* ASSIGNMENT: The entries below hold a line with "are 75% promethium" and a line with "are 50% indium". Return those lines and all that lie between them, exactly and only.
═════ EXERCISE INPUTS
* In0.25Ga0.75As0.625P0.375/Al0.9375Ga0.0625As0.0625Sb0.9375 heterojunction, coherently strained to (001)-oriented AlAs0.5Sb0.5: ML-HSE06 + spin-orbit coupling estimated first layer's gap 0.7 eV
* In0.75Ga0.25As0.5P0.5/AlAs1−xSbx (x = 0.4375) heterojunction, coherently strained to (110)-oriented InP: ML-HSE06 + spin-orbit coupling estimated first layer's gap 1.0 eV
* Si1−xGex (x = 0.96875)/Si1−xGex (x = 0.625) heterojunction, coherently strained to (001)-oriented Si: ML-HSE06 + spin-orbit coupling estimated first layer's gap 0.48 eV
* AlxGa1−xN (x = 0.125)/MgxZn1−xO (x = 0.0625) heterojunction, coherently strained to (0001)-oriented GaN: ML-HSE06 + spin-orbit coupling estimated first layer's gap 3.4 eV
* Ge1−xSnx (x = 0.09375)/ZnSe heterojunction, coherently strained to (110)-oriented ZnS0.75Se0.25: ML-HSE06 + spin-orbit coupling estimated first layer's gap 0.25 eV
* AlxGa1−xP (x = 0.125)/AlxGa1−xP (x = 0.625) heterojunction, coherently strained to (001)-oriented ZnSe: ML-HSE06 + spin-orbit coupling estimated first layer's gap 1.7 eV
* Al0.75Ga0.25As0.0625Sb0.9375/InxAl1−xAs (x = 0.5625) heterojunction, coherently strained to (110)-oriented InAs: ML-HSE06 + spin-orbit coupling estimated first layer's gap 1.3 eV
* ZnTe/Zn0.6875Mg0.3125S0.0625Se0.9375 heterojunction, coherently strained to (001)-oriented Zn0.03Cd0.97S: ML-HSE06 + spin-orbit coupling estimated first layer's gap 1.9 eV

Compound; Theory; Remark; Threshold shift [V]
amorphous SiO2/HfO2 stack with an oxide layer whose cations are 50% neodymium and 50% scandium; ML-DFT-r2SCAN; "a learned potential made the glass; this method failed a lab check; the HfO2 is largely crystalline"; -0.381
amorphous SiO2/HfO2 stack with an oxide layer whose cations are 75% neodymium and 25% ytterbium; ML-DFT-r2SCAN; "a learned potential made the glass; this method failed a lab check; the HfO2 is largely crystalline"; -0.506
amorphous SiO2/HfO2 stack with an oxide layer whose cations are 75% promethium and 25% niobium; ML-DFT-r2SCAN; "a learned potential made the glass; this method failed a lab check; the HfO2 is largely crystalline"; -0.404
amorphous SiO2/HfO2 with an oxide layer of 75% Rb and 25% Lu; ML-DFT-r2SCAN; "a learned potential made the glass; this method failed a lab check; the HfO2 is largely crystalline"; -1.687
amorphous SiO2/HfO2 stack with an oxide layer whose cations are 75% boron and 25% praseodymium; ML-DFT-r2SCAN; "a learned potential made the glass; this method failed a lab check; the HfO2 is largely crystalline"; -0.330
amorphous SiO2/HfO2 stack with an oxide layer whose cations are 50% dysprosium and 50% indium; ML-DFT-r2SCAN; "a learned potential made the glass; this method failed a lab check; the HfO2 is largely crystalline"; -0.249
amorphous SiO2/HfO2 gate stack with 10.9×10¹⁴ cations/cm² in its TeO_x dipole layer; ML-DFT-r2SCAN; "a learned potential made the glass; this method failed a lab check; the HfO2 is largely crystalline"; -0.913
amorphous SiO2/HfO2 stack with an oxide layer whose cations are 75% vanadium and 25% scandium; ML-DFT-r2SCAN; "a learned potential made the glass; this method failed a lab check; the HfO2 is largely crystalline"; -0.181
amorphous SiO2/HfO2 stack with an oxide layer whose cations are 50% calcium and 50% lutetium; ML-DFT-r2SCAN; "a learned potential made the glass; this method failed a lab check; the HfO2 is largely crystalline"; -0.593
amorphous SiO2/HfO2 stack with an oxide layer whose cations are 50% indium and 50% promethium; ML-DFT-r2SCAN; "a learned potential made the glass; this method failed a lab check; the HfO2 is largely crystalline"; -0.360
amorphous SiO2/HfO2 gate stack with 3.6×10¹⁴ cations/cm² in its TaO_x dipole layer; ML-DFT-r2SCAN; "a learned potential made the glass; this method failed a lab check; the HfO2 is largely crystalline"; -0.220
amorphous SiO2/HfO2 stack with an oxide layer whose cations are 75% terbium and 25% tellurium; ML-DFT-r2SCAN; "a learned potential made the glass; this method failed a lab check; the HfO2 is largely crystalline"; -0.435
══════════
* COMPLETED TASK:
amorphous SiO2/HfO2 stack with an oxide layer whose cations are 75% promethium and 25% niobium; ML-DFT-r2SCAN; "a learned potential made the glass; this method failed a lab check; the HfO2 is largely crystalline"; -0.404
amorphous SiO2/HfO2 with an oxide layer of 75% Rb and 25% Lu; ML-DFT-r2SCAN; "a learned potential made the glass; this method failed a lab check; the HfO2 is largely crystalline"; -1.687
amorphous SiO2/HfO2 stack with an oxide layer whose cations are 75% boron and 25% praseodymium; ML-DFT-r2SCAN; "a learned potential made the glass; this method failed a lab check; the HfO2 is largely crystalline"; -0.330
amorphous SiO2/HfO2 stack with an oxide layer whose cations are 50% dysprosium and 50% indium; ML-DFT-r2SCAN; "a learned potential made the glass; this method failed a lab check; the HfO2 is largely crystalline"; -0.249
amorphous SiO2/HfO2 gate stack with 10.9×10¹⁴ cations/cm² in its TeO_x dipole layer; ML-DFT-r2SCAN; "a learned potential made the glass; this method failed a lab check; the HfO2 is largely crystalline"; -0.913
amorphous SiO2/HfO2 stack with an oxide layer whose cations are 75% vanadium and 25% scandium; ML-DFT-r2SCAN; "a learned potential made the glass; this method failed a lab check; the HfO2 is largely crystalline"; -0.181
amorphous SiO2/HfO2 stack with an oxide layer whose cations are 50% calcium and 50% lutetium; ML-DFT-r2SCAN; "a learned potential made the glass; this method failed a lab check; the HfO2 is largely crystalline"; -0.593
amorphous SiO2/HfO2 stack with an oxide layer whose cations are 50% indium and 50% promethium; ML-DFT-r2SCAN; "a learned potential made the glass; this method failed a lab check; the HfO2 is largely crystalline"; -0.360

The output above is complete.